● **WHAT IS EXPECTED**
Would you reproduce exactly the lines below from the one holding "O 6.143 12.205 5.538" through the one holding "N -1.252 3.634 5.248", inclusive, and no others?

Stored data
┌────────
Relaxed structures from a DFT study of one Mg atom on free-standing monolayer h-BN with a single B vacancy whose 3 rim atoms are replaced by O

They can include metastable forms and reference structures, such as a clean host or a free molecule. Learned potentials proposed many of the starting structures, and made any amorphous part.

A slab (B35MgN33O3), relaxed in r2SCAN+rVV10:
72
Lattice="14.9964 0 0 -7.4982 12.9873 0 0 0 14" pbc="T T F"
N 2.44 1.409 5.525
N 4.968 1.431 5.516
N 7.479 1.433 5.519
N 9.99 1.431 5.532
N 12.518 1.409 5.543
O -0.019 1.532 5.549
B 3.705 2.139 5.524
B 11.253 2.139 5.538
B -1.238 2.165 5.544
B 1.2 2.165 5.537
B 6.223 2.153 5.518
B 8.734 2.153 5.525
N -1.269 3.605 5.539
N 1.23 3.605 5.536
N 3.722 3.587 5.526
N 6.227 3.596 5.518
N 8.73 3.596 5.521
N 11.235 3.587 5.533
B -0.019 4.327 5.538
B 2.481 4.321 5.532
B 4.976 4.314 5.522
B 7.479 4.318 5.517
B 9.982 4.314 5.523
B 12.477 4.321 5.533
N -2.52 5.762 5.523
N -0.019 5.766 5.532
N 2.481 5.762 5.53
N 4.98 5.761 5.52
N 7.479 5.764 5.512
N 9.977 5.761 5.514
B -1.27 6.484 5.524
B 1.231 6.484 5.529
B 3.731 6.482 5.525
B 6.231 6.488 5.515
B 8.727 6.488 5.51
B 11.227 6.482 5.514
N -3.768 7.924 5.503
N -1.269 7.926 5.514
N 1.23 7.926 5.524
N 3.73 7.924 5.523
N 6.234 7.937 5.514
N 8.724 7.937 5.504
B -2.518 8.646 5.506
B -0.019 8.647 5.517
B 2.479 8.646 5.524
B 4.978 8.646 5.52
B 9.98 8.646 5.501
B 7.479 8.676 5.511
N -5.011 10.086 5.497
N -2.515 10.088 5.501
N -0.019 10.09 5.513
N 2.476 10.088 5.524
N 4.972 10.086 5.521
N 7.479 10.136 5.512
B -6.243 10.833 5.507
B -3.761 10.808 5.5
B -1.267 10.812 5.507
B 1.228 10.812 5.52
B 3.722 10.808 5.527
B 6.204 10.833 5.524
O -6.182 12.205 5.514
O 6.143 12.205 5.538
N -3.761 12.251 5.503
N -1.268 12.256 5.509
N 1.229 12.256 5.522
N 3.722 12.251 5.53
B -5.024 12.944 5.514
B 4.985 12.944 5.538
B -2.517 12.976 5.51
B -0.019 12.978 5.517
B 2.478 12.976 5.529
Mg 7.49 12.954 8.503

A slab (B35MgN33O3), relaxed in r2SCAN+rVV10:
72
Lattice="14.9964 0 0 -7.4982 12.9873 0 0 0 14" pbc="T T F"
B 4.998 0.017 5.219
B 7.495 0.019 5.234
B 9.993 0.017 5.245
N 2.457 1.438 5.224
N 12.534 1.438 5.249
N 4.984 1.459 5.225
N 7.495 1.462 5.237
N 10.007 1.459 5.248
O -0.003 1.561 5.247
B -1.22 2.191 5.249
B 1.214 2.191 5.237
B 3.72 2.167 5.227
B 6.24 2.181 5.231
B 8.751 2.181 5.242
B 11.271 2.167 5.249
N -1.252 3.634 5.248
N 1.247 3.634 5.241
N 3.739 3.616 5.231
N 6.244 3.624 5.23
N 8.747 3.624 5.236
N 11.252 3.616 5.245
B -2.502 4.349 5.244
B 2.497 4.348 5.236
B 4.992 4.342 5.228
B 7.495 4.346 5.227
B 9.999 4.342 5.235
B -0.003 4.355 5.244
N -2.503 5.791 5.235
N -0.003 5.795 5.242
N 2.498 5.791 5.236
N 4.997 5.789 5.222
N 7.495 5.792 5.212
N 9.994 5.789 5.221
B -3.753 6.511 5.222
B -1.253 6.513 5.235
B 1.248 6.513 5.239
B 3.747 6.511 5.228
B 6.247 6.517 5.209
B 8.744 6.517 5.205
N -3.752 7.953 5.209
N -1.252 7.955 5.228
N 1.247 7.955 5.236
N 3.746 7.953 5.226
N 6.25 7.965 5.195
N 8.741 7.965 5.185
B -5 8.675 5.195
B -2.501 8.674 5.216
B -0.003 8.676 5.232
B 2.496 8.674 5.234
B 4.994 8.675 5.214
B 7.495 8.707 5.188
N -4.994 10.115 5.194
N -2.498 10.116 5.211
N -0.003 10.119 5.23
N 2.492 10.116 5.237
N 4.989 10.115 5.222
N 7.495 10.165 5.193
B -3.744 10.837 5.204
B -1.251 10.841 5.222
B 1.245 10.841 5.236
B 3.739 10.836 5.235
B -6.227 10.865 5.193
B 6.221 10.865 5.215
O -6.164 12.233 5.193
O 6.159 12.233 5.229
N -3.745 12.279 5.209
N -1.251 12.284 5.224
N 1.246 12.284 5.24
N 3.739 12.279 5.243
B -5.01 12.972 5.208
B 5.005 12.972 5.241
Mg 7.563 8.027 8.815

A slab (B35MgN33O3), relaxed in r2SCAN+rVV10:
72
Lattice="14.9964 0 0 -7.4982 12.9873 0 0 0 14" pbc="T T F"
B 5 0 5.52
B 7.497 0.001 5.53
B 9.994 0 5.52
N 2.458 1.42 5.496
N 4.986 1.442 5.514
N 7.497 1.444 5.521
N 10.008 1.442 5.513
N 12.536 1.42 5.496
O -0.001 1.543 5.486
B -1.22 2.176 5.497
B 1.218 2.176 5.497
B 3.723 2.15 5.509
B 6.241 2.164 5.517
B 8.752 2.164 5.516
B 11.271 2.15 5.508
N -1.251 3.616 5.513
N 1.249 3.616 5.514
N 3.741 3.599 5.516
N 6.245 3.607 5.515
N 8.748 3.607 5.514
N 11.253 3.599 5.514
B -2.502 4.331 5.521
B -0.001 4.338 5.524
B 2.499 4.331 5.524
B 4.994 4.325 5.519
B 7.497 4.329 5.515
B 10 4.325 5.516
N -2.502 5.773 5.534
N -0.001 5.777 5.541
N 2.499 5.773 5.537
N 4.998 5.772 5.523
N 7.497 5.774 5.514
N 9.995 5.772 5.52
B -1.252 6.495 5.542
B 1.25 6.495 5.543
B 3.749 6.493 5.533
B 6.249 6.499 5.518
B 8.745 6.499 5.516
B 11.245 6.493 5.53
N -3.75 7.935 5.532
N -1.251 7.937 5.545
N 1.248 7.937 5.546
N 3.748 7.935 5.535
N 6.252 7.948 5.514
N 8.742 7.948 5.512
B -4.999 8.657 5.519
B -2.5 8.657 5.54
B -0.001 8.658 5.546
B 2.497 8.657 5.542
B 4.996 8.657 5.521
B 7.497 8.687 5.507
N -4.993 10.097 5.509
N -2.497 10.099 5.537
N -0.001 10.101 5.545
N 2.494 10.099 5.539
N 4.99 10.097 5.511
N 7.497 10.147 5.495
B -6.225 10.844 5.495
B -3.743 10.819 5.52
B -1.249 10.823 5.54
B 1.247 10.823 5.541
B 3.74 10.819 5.522
B 6.222 10.844 5.496
O -6.163 12.216 5.485
O 6.161 12.216 5.486
N -3.743 12.262 5.51
N -1.25 12.266 5.533
N 1.247 12.266 5.533
N 3.74 12.262 5.511
B -5.006 12.955 5.496
B 5.004 12.955 5.496
Mg 7.497 12.985 8.515

A slab (B35N33O3), relaxed in r2SCAN+rVV10:
71
Lattice="14.9964 0 0 -7.4982 12.9873 0 0 0 14" pbc="T T F"
B 4.999 0 7.021
B 7.497 0.001 7.017
B 9.995 0 6.995
N 2.458 1.42 6.996
N 4.986 1.442 7.017
N 7.497 1.444 7.019
N 10.008 1.442 7
N 12.536 1.42 6.979
O -0.001 1.544 6.977
B 3.721 2.15 7.002
B 11.272 2.15 6.993
B -1.218 2.174 6.979
B 1.216 2.174 6.985
B 6.241 2.164 7.017
B 8.753 2.164 7.013
N -1.251 3.616 6.982
N 1.248 3.616 6.98
N 3.74 3.599 6.994
N 6.245 3.607 7.013
N 8.748 3.607 7.016
N 11.253 3.599 7
B -2.501 4.331 6.996
B -0.001 4.338 6.982
B 2.498 4.331 6.983
B 4.993 4.325 6.999
B 7.497 4.329 7.013
B 10 4.325 7.012
N -2.502 5.774 7.005
N -0.001 5.778 6.985
N 2.499 5.774 6.978
N 4.998 5.772 6.99
N 7.497 5.775 7.01
N 9.995 5.772 7.017
B -1.252 6.495 7
B 1.249 6.495 6.982
B 3.749 6.493 6.98
B 6.249 6.5 6.996
B 8.745 6.5 7.013
B 11.245 6.493 7.015
N -3.75 7.935 7.022
N -1.251 7.937 7.009
N 1.248 7.937 6.985
N 3.747 7.936 6.975
N 6.252 7.948 6.989
N 8.742 7.948 7.012
B -4.999 8.657 7.018
B -2.5 8.657 7.019
B -0.001 8.658 7.001
B 2.497 8.657 6.98
B 4.996 8.657 6.979
B 7.497 8.689 6.997
N -4.993 10.097 7.018
N -2.496 10.099 7.026
N -0.001 10.101 7.008
N 2.494 10.099 6.982
N 4.99 10.097 6.975
N 7.497 10.148 6.991
B -6.226 10.847 7.001
B -3.743 10.819 7.022
B -1.249 10.823 7.02
B 1.246 10.823 6.999
B 3.74 10.819 6.978
B 6.223 10.847 6.98
O -6.163 12.216 6.996
O 6.16 12.216 6.974
N -3.743 12.262 7.02
N -1.25 12.267 7.024
N 1.247 12.266 7.005
N 3.74 12.262 6.979
B -5.009 12.955 7.004
B 5.006 12.955 6.977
└────────
● **TASK SOLUTION**
O 6.143 12.205 5.538
N -3.761 12.251 5.503
N -1.268 12.256 5.509
N 1.229 12.256 5.522
N 3.722 12.251 5.53
B -5.024 12.944 5.514
B 4.985 12.944 5.538
B -2.517 12.976 5.51
B -0.019 12.978 5.517
B 2.478 12.976 5.529
Mg 7.49 12.954 8.503

A slab (B35MgN33O3), relaxed in r2SCAN+rVV10:
72
Lattice="14.9964 0 0 -7.4982 12.9873 0 0 0 14" pbc="T T F"
B 4.998 0.017 5.219
B 7.495 0.019 5.234
B 9.993 0.017 5.245
N 2.457 1.438 5.224
N 12.534 1.438 5.249
N 4.984 1.459 5.225
N 7.495 1.462 5.237
N 10.007 1.459 5.248
O -0.003 1.561 5.247
B -1.22 2.191 5.249
B 1.214 2.191 5.237
B 3.72 2.167 5.227
B 6.24 2.181 5.231
B 8.751 2.181 5.242
B 11.271 2.167 5.249
N -1.252 3.634 5.248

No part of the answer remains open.